→ Task objective: Repeat exactly the lines from the one containing "Co1.07CuSn0.93S4 is 2.08, -0.53, 18.14, 80" through the last line of the records below, both included, and nothing else.

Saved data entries
Estimates, from a fitted model

# ML-estimated thermal conductivity [W/(m K)]; ML-estimated formation enthalpy per atom [eV/atom]; ML-estimated atomic volume [Å³]; ML-estimated bulk modulus [GPa]
Sc0.2Yb1.8Ge2O7 (C2/m) is 3.94, -2.86, 12.66, 150
AlAs2Rb3 is 0.89, -0.64, 35.1, 19
CsTbZnS3 is 1.18, -1.79, 26.9, 32
HfSeS is 6.0, -1.63, 23.6, 37
Co1.07CuSn0.93S4 is 2.08, -0.53, 18.14, 80
Ru3Rh11 is 110, 0.01, 13.64, 270
Na7O is 85, -0.46, 31.3, 11
Sr5As4 is 1.23, -1.25, 29.6, 45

→ Task response:
Co1.07CuSn0.93S4 is 2.08, -0.53, 18.14, 80
Ru3Rh11 is 110, 0.01, 13.64, 270
Na7O is 85, -0.46, 31.3, 11
Sr5As4 is 1.23, -1.25, 29.6, 45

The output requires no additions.